-- YOUR OBJECTIVE --
Check every line below for the string "cubic", and copy the lines that contain it.

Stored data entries
|---|

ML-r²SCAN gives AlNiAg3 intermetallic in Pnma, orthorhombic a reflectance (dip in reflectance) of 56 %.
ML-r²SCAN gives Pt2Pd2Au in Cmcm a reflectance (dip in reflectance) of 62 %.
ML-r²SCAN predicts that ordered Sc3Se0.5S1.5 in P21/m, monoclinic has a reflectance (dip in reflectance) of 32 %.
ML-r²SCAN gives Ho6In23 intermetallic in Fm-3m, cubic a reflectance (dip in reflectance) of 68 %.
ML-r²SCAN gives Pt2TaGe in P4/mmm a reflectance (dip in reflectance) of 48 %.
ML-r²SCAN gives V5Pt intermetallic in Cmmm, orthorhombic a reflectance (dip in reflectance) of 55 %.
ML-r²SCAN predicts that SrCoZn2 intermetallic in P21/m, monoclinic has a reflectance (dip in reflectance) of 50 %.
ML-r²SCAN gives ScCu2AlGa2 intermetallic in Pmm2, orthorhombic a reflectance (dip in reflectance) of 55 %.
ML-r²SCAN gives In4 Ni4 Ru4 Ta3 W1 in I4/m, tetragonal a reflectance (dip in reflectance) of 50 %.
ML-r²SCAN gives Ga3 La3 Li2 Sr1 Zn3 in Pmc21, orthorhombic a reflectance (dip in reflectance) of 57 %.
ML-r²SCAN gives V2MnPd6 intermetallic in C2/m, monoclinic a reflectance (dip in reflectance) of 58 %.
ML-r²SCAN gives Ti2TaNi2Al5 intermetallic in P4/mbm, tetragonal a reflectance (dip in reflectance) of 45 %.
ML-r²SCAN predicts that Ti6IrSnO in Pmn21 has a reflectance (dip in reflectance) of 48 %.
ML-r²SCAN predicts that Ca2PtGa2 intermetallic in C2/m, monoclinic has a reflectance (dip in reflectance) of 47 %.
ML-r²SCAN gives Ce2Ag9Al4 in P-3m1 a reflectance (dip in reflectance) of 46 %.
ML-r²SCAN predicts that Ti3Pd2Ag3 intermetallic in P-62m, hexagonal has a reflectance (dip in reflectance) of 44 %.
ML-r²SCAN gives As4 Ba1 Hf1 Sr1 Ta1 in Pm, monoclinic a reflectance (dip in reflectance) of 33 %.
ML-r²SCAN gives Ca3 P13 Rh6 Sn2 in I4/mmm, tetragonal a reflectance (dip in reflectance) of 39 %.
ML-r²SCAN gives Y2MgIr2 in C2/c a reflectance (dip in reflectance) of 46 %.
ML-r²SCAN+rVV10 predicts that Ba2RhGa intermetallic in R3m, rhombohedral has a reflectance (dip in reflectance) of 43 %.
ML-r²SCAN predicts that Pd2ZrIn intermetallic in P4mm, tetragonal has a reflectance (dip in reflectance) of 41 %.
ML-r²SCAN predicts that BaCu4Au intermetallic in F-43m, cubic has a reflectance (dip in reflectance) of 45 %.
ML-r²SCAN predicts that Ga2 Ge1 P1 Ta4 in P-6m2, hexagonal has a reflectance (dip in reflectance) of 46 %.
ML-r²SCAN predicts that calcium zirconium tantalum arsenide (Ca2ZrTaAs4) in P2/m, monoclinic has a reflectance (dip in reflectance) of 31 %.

|---|

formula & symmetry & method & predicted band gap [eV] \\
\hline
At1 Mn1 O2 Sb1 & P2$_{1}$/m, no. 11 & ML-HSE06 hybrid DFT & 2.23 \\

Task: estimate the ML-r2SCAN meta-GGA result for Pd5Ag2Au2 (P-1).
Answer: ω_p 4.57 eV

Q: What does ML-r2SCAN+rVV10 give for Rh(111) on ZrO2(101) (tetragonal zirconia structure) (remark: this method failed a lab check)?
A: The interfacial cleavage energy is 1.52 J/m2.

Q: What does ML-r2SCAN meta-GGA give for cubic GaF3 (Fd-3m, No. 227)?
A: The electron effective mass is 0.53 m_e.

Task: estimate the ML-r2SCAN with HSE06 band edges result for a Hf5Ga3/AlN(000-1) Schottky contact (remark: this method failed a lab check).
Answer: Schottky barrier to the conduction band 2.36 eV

|---|

-- ANSWER BELOW --
ML-r²SCAN gives Ho6In23 intermetallic in Fm-3m, cubic a reflectance (dip in reflectance) of 68 %.
ML-r²SCAN predicts that BaCu4Au intermetallic in F-43m, cubic has a reflectance (dip in reflectance) of 45 %.
Q: What does ML-r2SCAN meta-GGA give for cubic GaF3 (Fd-3m, No. 227)?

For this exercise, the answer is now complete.